TASK INSTRUCTIONS :: Please give back word for word the lines below, from the first one through the one with "Ti3Au4 & I4/mmm".

Stored items:
Content starts
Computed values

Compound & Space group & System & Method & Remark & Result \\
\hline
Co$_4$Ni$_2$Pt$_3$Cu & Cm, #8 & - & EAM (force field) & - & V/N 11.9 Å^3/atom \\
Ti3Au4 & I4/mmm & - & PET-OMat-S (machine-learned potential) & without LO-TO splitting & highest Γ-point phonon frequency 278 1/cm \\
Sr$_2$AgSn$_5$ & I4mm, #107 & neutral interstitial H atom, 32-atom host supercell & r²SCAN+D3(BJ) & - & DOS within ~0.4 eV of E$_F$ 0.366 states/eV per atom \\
Content ends
RESULT FOR THIS EXERCISE ::
Computed values

Compound & Space group & System & Method & Remark & Result \\
\hline
Co$_4$Ni$_2$Pt$_3$Cu & Cm, #8 & - & EAM (force field) & - & V/N 11.9 Å^3/atom \\
Ti3Au4 & I4/mmm & - & PET-OMat-S (machine-learned potential) & without LO-TO splitting & highest Γ-point phonon frequency 278 1/cm \\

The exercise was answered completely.